§ **WORK REQUIRED**
The required output is the exact run of lines below that opens at the line with "Ca 2.017 17.393 26.534" and closes at the line with "P 2.006 11.038 30.479".

[Excerpts from a dataset]
# # #

Relaxed structures: Pm-3m Ti3AlN(110) on P63/mmc CaIn2P2(10-10)

3 cells of Ti3AlN(110) on 1 of CaIn2P2(10-10), with [001] along [1-210]; the film is strained by −0.1% and −1.8% in the plane and +1.1% along its normal. The learned potential PET-MAD placed the film on the substrate, for up to three pairs of terminations. DFT then relaxed up to 6 Å on each side of the interface, with the rest of the substrate held and the rest of the film rigid, and the same atoms of each slab alone.

The interface (12 Al, 14 Ca, 28 In, 12 N, 28 P and 36 Ti atoms), relaxed in r2SCAN+rVV10:
130
Lattice="4.0356 0 0 0 17.422 0 0 0 50.4" pbc="T T F"
In 0 14.463 7.241
In 4.032 11.68 7.255
P 2.015 10.34 7.943
P 2.017 15.808 7.932
Ca 4.033 0.169 9.276
Ca 4.033 8.543 9.276
P 2.014 1.776 10.304
P 2.016 6.936 10.299
In 2.015 11.673 10.325
In 2.017 14.475 10.318
In 4.032 2.977 11.393
In 4.035 5.742 11.39
P 4.033 10.515 11.47
P 4.034 15.623 11.469
Ca 2.016 0.076 12.636
Ca 2.015 8.633 12.633
P 0 1.789 13.812
P 0 6.922 13.812
In 0 11.677 13.812
In 0 14.456 13.812
In 2.018 2.966 14.977
In 2.018 5.745 14.977
P 2.018 10.5 14.977
P 2.018 15.633 14.977
Ca 0 0 16.142
Ca 0 8.711 16.142
P 2.018 1.789 17.306
P 2.018 6.922 17.306
In 2.018 11.677 17.306
In 2.018 14.456 17.306
In 0 2.966 18.471
In 0 5.745 18.471
P 0 10.5 18.471
P 0 15.633 18.471
Ca 2.018 0 19.636
Ca 2.018 8.711 19.636
P 0 1.789 20.801
P 0 6.922 20.801
In 0 11.677 20.801
In 0 14.456 20.801
In 2.018 2.966 21.966
In 2.018 5.745 21.966
P 2.018 10.5 21.966
P 2.018 15.633 21.966
Ca 0 0 23.131
Ca 0 8.711 23.131
P 2.018 1.789 24.296
P 2.018 6.922 24.296
In 2.018 11.677 24.296
In 2.018 14.456 24.296
In 0 2.966 25.461
In 0 5.745 25.461
P 0 10.5 25.461
P 0 15.633 25.461
Ca 2.018 8.845 26.421
Ca 2.017 17.393 26.534
P 4.033 1.723 27.712
P 0 7.145 27.653
In 4.032 14.424 28.065
In 2.015 3.131 28.553
In 4.025 11.691 28.616
In 2.018 5.949 28.748
P 2.013 15.162 29.699
Ca 4.025 8.938 29.967
Ca 4.03 17.09 30.056
P 2.006 11.038 30.479
P 2.012 1.539 30.645
P 2.006 7.363 31.01
In 4.028 5.509 31.542
In 4.029 2.636 31.599
Ti 2.012 15.299 32.413
Ti 2.01 12.531 32.472
Ti 2.009 9.544 32.556
Ti 2.011 0.792 33.007
Ti 2.011 3.87 33.01
Ti 2.01 6.654 33.227
Al 4.028 11.173 34.005
N 2.01 14.005 33.983
Ti 4.028 13.999 34.113
Al 4.029 16.834 34.096
N 2.01 8.363 34.232
N 2.01 2.383 34.33
Ti 4.028 2.314 34.446
Al 4.028 5.347 34.441
Ti 4.028 8.341 34.411
Ti 2.01 15.534 35.523
Ti 2.01 9.883 35.62
Ti 2.01 12.709 35.632
Ti 2.01 0.978 35.809
Ti 2.01 3.926 35.759
Ti 2.01 6.99 35.901
N 2.01 11.209 37.145
Ti 4.028 11.234 37.121
Al 4.027 14.079 37.079
Al 4.027 2.436 37.221
N 2.01 5.37 37.205
Al 4.027 8.341 37.202
N 2.01 16.885 37.151
Ti 4.028 16.965 37.184
Ti 4.028 5.397 37.288
Ti 2.01 0.985 38.653
Ti 2.01 3.883 38.651
Ti 2.01 6.792 38.653
Ti 2.01 9.691 38.651
Ti 2.01 12.599 38.653
Ti 2.01 15.498 38.651
N 2.006 2.436 40.127
Ti 4.022 2.431 40.057
Al 4.025 5.338 40.123
N 2.006 8.244 40.127
Ti 4.022 8.238 40.057
Al 4.025 11.145 40.123
Ti 4.022 14.045 40.057
N 2.006 14.051 40.127
Al 4.025 16.952 40.123
Ti 2.007 1.026 41.65
Ti 2.007 6.834 41.65
Ti 2.007 12.641 41.65
Ti 2.007 3.841 41.656
Ti 2.007 9.648 41.656
Ti 2.007 15.456 41.656
Al 4.024 2.435 42.892
Al 4.024 8.242 42.892
Al 4.024 14.049 42.892
N 2.01 5.34 42.962
N 2.01 11.147 42.962
N 2.01 16.954 42.962
Ti 4.024 5.336 43.182
Ti 4.024 11.143 43.182
Ti 4.024 16.95 43.182

The strained slab of Pm-3m Ti3AlN(110) alone (12 Al, 12 N and 36 Ti atoms), relaxed in r2SCAN+rVV10:
60
Lattice="4.0356 0 0 0 17.422 0 0 0 24" pbc="T T F"
Ti 2.012 1.055 6.828
Ti 2.011 3.868 6.825
Ti 2.012 6.862 6.828
Ti 2.011 9.675 6.825
Ti 2.012 12.67 6.828
Ti 2.011 15.483 6.825
Al 4.03 5.366 8.142
Al 4.03 11.173 8.142
Al 4.03 16.98 8.142
N 2.011 2.463 8.217
N 2.011 8.27 8.217
N 2.011 14.078 8.217
Ti 4.029 2.463 8.341
Ti 4.029 8.27 8.341
Ti 4.029 14.077 8.341
Ti 2.013 1.014 9.702
Ti 2.013 3.911 9.702
Ti 2.013 6.821 9.702
Ti 2.013 9.718 9.702
Ti 2.013 12.629 9.702
Ti 2.013 15.525 9.702
Al 4.03 2.462 11.156
N 2.012 5.366 11.162
Ti 4.03 5.364 11.165
Al 4.03 8.269 11.156
N 2.012 11.173 11.162
Ti 4.03 11.172 11.165
Al 4.03 14.076 11.156
N 2.012 16.98 11.162
Ti 4.03 16.979 11.165
Ti 2.014 1.01 12.636
Ti 2.015 3.909 12.634
Ti 2.014 6.818 12.636
Ti 2.015 9.717 12.634
Ti 2.014 12.625 12.636
Ti 2.015 15.524 12.634
Ti 4.026 2.457 14.04
Ti 4.026 8.264 14.04
Ti 4.026 14.071 14.04
N 2.01 2.462 14.111
Al 4.029 5.363 14.107
N 2.01 8.27 14.111
Al 4.029 11.171 14.107
N 2.01 14.077 14.111
Al 4.029 16.978 14.107
Ti 2.012 1.052 15.633
Ti 2.011 3.867 15.64
Ti 2.012 6.86 15.633
Ti 2.011 9.674 15.64
Ti 2.012 12.667 15.633
Ti 2.011 15.481 15.64
Al 4.029 2.461 16.875
N 2.014 5.366 16.946
Al 4.029 8.268 16.875
N 2.014 11.173 16.946
Al 4.029 14.075 16.875
N 2.014 16.98 16.946
Ti 4.028 5.362 17.165
Ti 4.028 11.169 17.165
Ti 4.028 16.976 17.165

The interface (12 Al, 14 Ca, 28 In, 12 N, 28 P and 36 Ti atoms), relaxed in r2SCAN+rVV10:
130
Lattice="4.0356 0 0 0 17.422 0 0 0 50.4" pbc="T T F"
In 4.032 11.68 6.611
In 0 14.463 6.597
P 2.015 10.34 7.299
P 2.017 15.808 7.288
Ca 4.033 0.169 8.632
Ca 4.033 8.543 8.632
P 2.014 1.776 9.66
P 2.016 6.936 9.655
In 2.015 11.673 9.681
In 2.017 14.475 9.674
In 4.032 2.977 10.749
In 4.035 5.742 10.746
P 4.033 10.515 10.826
P 4.034 15.623 10.825
Ca 2.016 0.076 11.992
Ca 2.015 8.633 11.989
P 0 1.789 13.168
P 0 6.922 13.168
In 0 11.677 13.168
In 0 14.456 13.168
In 2.018 2.966 14.333
In 2.018 5.745 14.333
P 2.018 10.5 14.333
P 2.018 15.633 14.333
Ca 0 0 15.498
Ca 0 8.711 15.498
P 2.018 1.789 16.662
P 2.018 6.922 16.662
In 2.018 11.677 16.662
In 2.018 14.456 16.662
In 0 2.966 17.827
In 0 5.745 17.827
P 0 10.5 17.827
P 0 15.633 17.827
Ca 2.018 0 18.992
Ca 2.018 8.711 18.992
P 0 1.789 20.157
P 0 6.922 20.157
In 0 11.677 20.157
In 0 14.456 20.157
In 2.018 2.966 21.322
In 2.018 5.745 21.322
P 2.018 10.5 21.322
P 2.018 15.633 21.322
Ca 0 0 22.487
Ca 0 8.711 22.487
P 2.018 1.789 23.652
P 2.018 6.922 23.652
In 2.018 11.677 23.652
In 2.018 14.456 23.652
In 0 2.966 24.817
In 0 5.745 24.817
P 0 10.5 24.817
P 0 15.633 24.817
Ca 2.018 8.822 25.999
Ca 2.018 17.316 25.999
P 0.001 1.738 27.114
P 0.001 6.981 27.128
In 0.001 11.695 27.202
In 0.001 14.468 27.236
In 2.018 2.996 28.096
In 2.019 5.786 28.18
P 2.019 10.573 28.351
P 2.019 15.598 28.416
Ca 0.001 8.993 29.419
Ca 0.002 17.217 29.463
P 2.02 1.739 30.426
P 2.02 7.116 30.458
In 0.003 3.203 31.096
In 0.002 5.924 31.563
Ti 2.021 13.918 32.71
Ti 2.021 7.99 32.758
Ti 2.021 2.073 32.879
N 2.021 9.627 33.844
Ti 0.003 3.848 33.931
N 2.021 15.43 33.86
N 2.021 3.74 33.952
Ti 0.003 9.68 33.966
Al 0.003 12.637 34.026
Ti 0.003 15.474 33.955
Al 0.003 0.94 34.188
Al 0.003 6.815 34.159
Ti 2.021 5.279 35.315
Ti 2.021 11.12 35.251
Ti 2.021 16.897 35.294
Ti 2.021 8.203 35.526
Ti 2.021 14.008 35.512
Ti 2.021 2.381 35.601
N 2.021 0.763 36.898
Al 0.003 3.74 36.893
Ti 0.003 6.61 36.942
N 2.02 6.606 36.889
Al 0.003 9.554 36.859
Ti 0.003 12.419 36.906
N 2.021 12.398 36.871
Al 0.003 15.343 36.859
Ti 0.003 0.797 36.98
Ti 2.02 2.197 38.379
Ti 2.022 5.101 38.37
Ti 2.02 8.005 38.379
Ti 2.022 10.909 38.37
Ti 2.02 13.812 38.379
Ti 2.022 16.716 38.37
Al 0.001 0.815 39.834
N 2.017 3.663 39.842
Ti 4.033 3.696 39.796
Al 0.001 6.623 39.834
N 2.017 9.47 39.842
Ti 4.033 9.503 39.796
Al 0.001 12.43 39.834
N 2.017 15.277 39.842
Ti 4.033 15.31 39.796
Ti 2.019 5.253 41.197
Ti 2.019 11.06 41.197
Ti 2.019 16.867 41.197
Ti 2.019 2.361 41.454
Ti 2.019 8.168 41.454
Ti 2.019 13.976 41.454
Al 0.002 3.833 42.613
Al 0.002 9.64 42.613
Al 0.002 15.448 42.613
Ti 4.034 0.895 42.731
Ti 4.034 6.703 42.731
Ti 4.034 12.51 42.731
N 2.015 0.848 42.849
N 2.015 6.656 42.849
N 2.015 12.463 42.849
Ti 2.02 5.054 43.866
Ti 2.02 10.861 43.866
Ti 2.02 16.669 43.866

The strained slab of Pm-3m Ti3AlN(110) alone (12 Al, 12 N and 36 Ti atoms), relaxed in r2SCAN+rVV10:
60
Lattice="4.0356 0 0 0 17.422 0 0 0 24" pbc="T T F"
Ti 2.025 2.243 6.474
Ti 2.025 8.05 6.474
Ti 2.024 13.858 6.474
N 2.025 3.833 7.493
N 2.025 9.64 7.493
N 2.024 15.448 7.493
Ti 0.007 3.865 7.649
Ti 0.007 9.673 7.649
Ti 0.006 15.48 7.649
Al 0.007 1.009 7.715
Al 0.007 6.817 7.715
Al 0.007 12.624 7.715
Ti 2.025 5.323 8.898
Ti 2.025 11.13 8.898
Ti 2.025 16.938 8.898
Ti 2.024 2.423 9.173
Ti 2.024 8.231 9.173
Ti 2.025 14.038 9.173
N 2.024 0.805 10.506
Al 0.006 3.765 10.501
N 2.024 6.612 10.506
Al 0.006 9.572 10.501
N 2.024 12.419 10.506
Al 0.006 15.38 10.501
Ti 0.007 0.827 10.558
Ti 0.007 6.635 10.558
Ti 0.007 12.442 10.558
Ti 2.024 2.225 12.004
Ti 2.026 5.129 11.996
Ti 2.024 8.032 12.004
Ti 2.026 10.936 11.996
Ti 2.024 13.839 12.004
Ti 2.026 16.744 11.996
Ti 0.002 3.723 13.421
Ti 0.002 9.53 13.421
Ti 0.002 15.338 13.421
Al 0.005 0.843 13.46
N 2.021 3.69 13.467
Al 0.005 6.65 13.46
N 2.021 9.498 13.467
Al 0.005 12.458 13.46
N 2.021 15.305 13.467
Ti 2.023 5.28 14.822
Ti 2.023 11.087 14.822
Ti 2.023 16.895 14.822
Ti 2.023 2.389 15.08
Ti 2.023 8.196 15.08
Ti 2.023 14.003 15.08
Al 0.006 3.861 16.239
Al 0.006 9.668 16.239
Al 0.006 15.475 16.239
Ti 0.002 0.923 16.357
Ti 0.002 6.73 16.357
Ti 0.002 12.538 16.357
N 2.02 0.876 16.474
N 2.02 6.683 16.474
N 2.02 12.491 16.474
Ti 2.024 5.082 17.491
Ti 2.024 10.889 17.491
Ti 2.024 16.696 17.491

The interface (12 Al, 14 Ca, 28 In, 12 N, 28 P and 36 Ti atoms), relaxed in r2SCAN+rVV10:
130
Lattice="4.0356 0 0 0 17.422 0 0 0 50.4" pbc="T T F"
In 4.032 11.68 7.03
In 0 14.463 7.015
P 2.015 10.34 7.718
P 2.017 15.808 7.707
Ca 4.033 0.169 9.05
Ca 4.033 8.543 9.051
P 2.014 1.776 10.078
P 2.016 6.936 10.074
In 2.015 11.673 10.1
In 2.017 14.475 10.093
In 4.032 2.977 11.167
In 4.035 5.742 11.165
P 4.033 10.515 11.245
P 4.034 15.623 11.244
Ca 2.016 0.076 12.41
Ca 2.015 8.633 12.408
P 0 1.789 13.586
P 0 6.922 13.586
In 0 11.677 13.586
In 0 14.456 13.586
In 2.018 2.966 14.751
In 2.018 5.745 14.751
P 2.018 10.5 14.751
P 2.018 15.633 14.751
Ca 0 0 15.916
Ca 0 8.711 15.916
P 2.018 1.789 17.081
P 2.018 6.922 17.081
In 2.018 11.677 17.081
In 2.018 14.456 17.081
In 0 2.966 18.246
In 0 5.745 18.246
P 0 10.5 18.246
P 0 15.633 18.246
Ca 2.018 0 19.411
Ca 2.018 8.711 19.411
P 0 1.789 20.576
P 0 6.922 20.576
In 0 11.677 20.576
In 0 14.456 20.576
In 2.018 2.966 21.741
In 2.018 5.745 21.741
P 2.018 10.5 21.741
P 2.018 15.633 21.741
Ca 0 0 22.906
Ca 0 8.711 22.906
P 2.018 1.789 24.071
P 2.018 6.922 24.071
In 2.018 11.677 24.071
In 2.018 14.456 24.071
In 0 2.966 25.236
In 0 5.745 25.236
P 0 10.5 25.236
P 0 15.633 25.236
Ca 2.019 8.823 26.497
Ca 2.019 17.314 26.475
P 0.002 1.719 27.513
P 0.003 6.986 27.485
In 0.004 11.679 27.625
In 0.003 14.451 27.642
In 2.02 3.013 28.397
In 2.021 5.809 28.487
P 2.022 10.616 28.833
P 2.021 15.516 28.874
Ca 0.004 16.894 30.264
P 2.025 7.397 30.643
Ca 0.006 9.683 30.601
P 2.023 1.607 30.677
In 0.006 3.217 31.17
In 0.008 5.941 31.607
Ti 2.028 13.663 32.853
Ti 2.027 7.778 33.006
Ti 2.026 1.958 33.084
N 0.01 13.645 33.16
N 0.007 7.909 33.346
Al 2.029 10.765 33.297
Al 2.028 16.516 33.331
N 0.008 2.033 33.377
Al 2.028 4.857 33.444
Ti 0.011 12.196 34.545
Ti 0.01 0.481 34.637
Ti 0.011 6.315 34.631
Ti 0.012 9.383 34.584
Ti 0.011 15.09 34.563
Ti 0.011 3.462 34.764
N 0.012 10.77 36.113
Al 2.029 13.637 36.087
N 0.012 16.498 36.136
Al 2.029 2.008 36.199
N 0.012 4.947 36.2
Ti 2.03 4.941 36.23
Al 2.028 7.853 36.154
Ti 2.03 10.753 36.154
Ti 2.03 16.521 36.18
Ti 0.012 0.559 37.629
Ti 0.012 6.414 37.626
Ti 0.012 9.29 37.605
Ti 0.012 12.207 37.597
Ti 0.012 15.057 37.602
Ti 0.011 3.502 37.683
N 0.01 2.023 39.106
Ti 2.027 2.02 39.1
Al 2.029 4.925 39.095
N 0.01 7.83 39.106
Ti 2.027 7.827 39.1
Al 2.029 10.732 39.095
N 0.01 13.637 39.106
Ti 2.027 13.634 39.1
Al 2.029 16.54 39.095
Ti 0.012 0.578 40.568
Ti 0.01 3.474 40.566
Ti 0.012 6.385 40.568
Ti 0.01 9.281 40.566
Ti 0.012 12.192 40.568
Ti 0.01 15.088 40.566
N 0.004 4.931 42.002
Ti 2.023 4.925 42.012
N 0.004 10.739 42.002
Ti 2.023 10.732 42.012
N 0.004 16.546 42.002
Ti 2.023 16.54 42.012
Al 2.026 2.023 42.101
Al 2.026 7.83 42.101
Al 2.026 13.638 42.101
Ti 0.006 0.519 43.447
Ti 0.01 3.528 43.439
Ti 0.006 6.327 43.447
Ti 0.01 9.335 43.439
Ti 0.006 12.134 43.447
Ti 0.01 15.142 43.439

The strained slab of Pm-3m Ti3AlN(110) alone (12 Al, 12 N and 36 Ti atoms), relaxed in r2SCAN+rVV10:
60
Lattice="4.0356 0 0 0 17.422 0 0 0 24" pbc="T T F"
Ti 2.034 2.041 6.812
Ti 2.034 7.848 6.812
Ti 2.034 13.656 6.812
N 0.017 2.041 6.991
N 0.017 7.849 6.991
N 0.017 13.656 6.991
Al 2.034 4.946 7.095
Al 2.034 10.753 7.095
Al 2.034 16.56 7.095
Ti 0.017 0.557 8.347
Ti 0.017 3.527 8.344
Ti 0.017 6.365 8.347
Ti 0.017 9.334 8.344
Ti 0.017 12.172 8.347
Ti 0.017 15.142 8.344
Al 2.034 2.04 9.833
Al 2.034 7.847 9.833
Al 2.034 13.654 9.833
N 0.016 4.944 9.864
Ti 2.034 4.943 9.931
N 0.016 10.751 9.864
Ti 2.034 10.75 9.931
N 0.016 16.558 9.864
Ti 2.034 16.558 9.931
Ti 0.017 0.583 11.359
Ti 0.017 3.49 11.352
Ti 0.017 6.39 11.359
Ti 0.017 9.298 11.352
Ti 0.017 12.197 11.359
Ti 0.017 15.105 11.352
N 0.015 2.043 12.824
Ti 2.033 2.04 12.818
Al 2.035 4.945 12.812
Ti 2.033 7.848 12.818
N 0.015 7.85 12.824
Al 2.035 10.753 12.812
N 0.015 13.658 12.824
Ti 2.033 13.655 12.818
Al 2.035 16.56 12.812
Ti 0.017 0.598 14.286
Ti 0.015 3.494 14.284
Ti 0.017 6.405 14.286
Ti 0.015 9.302 14.284
Ti 0.017 12.213 14.286
Ti 0.015 15.109 14.284
Ti 2.028 4.945 15.73
N 0.009 4.952 15.72
N 0.009 10.759 15.72
Ti 2.028 10.753 15.73
N 0.009 16.566 15.72
Ti 2.028 16.56 15.73
Al 2.031 2.043 15.819
Al 2.031 7.851 15.819
Al 2.031 13.658 15.819
Ti 0.012 0.54 17.165
Ti 0.015 3.548 17.157
Ti 0.012 6.347 17.165
Ti 0.015 9.355 17.157
Ti 0.012 12.155 17.165
Ti 0.015 15.163 17.157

# # #

§ **RESULT BELOW**
Ca 2.017 17.393 26.534
P 4.033 1.723 27.712
P 0 7.145 27.653
In 4.032 14.424 28.065
In 2.015 3.131 28.553
In 4.025 11.691 28.616
In 2.018 5.949 28.748
P 2.013 15.162 29.699
Ca 4.025 8.938 29.967
Ca 4.03 17.09 30.056
P 2.006 11.038 30.479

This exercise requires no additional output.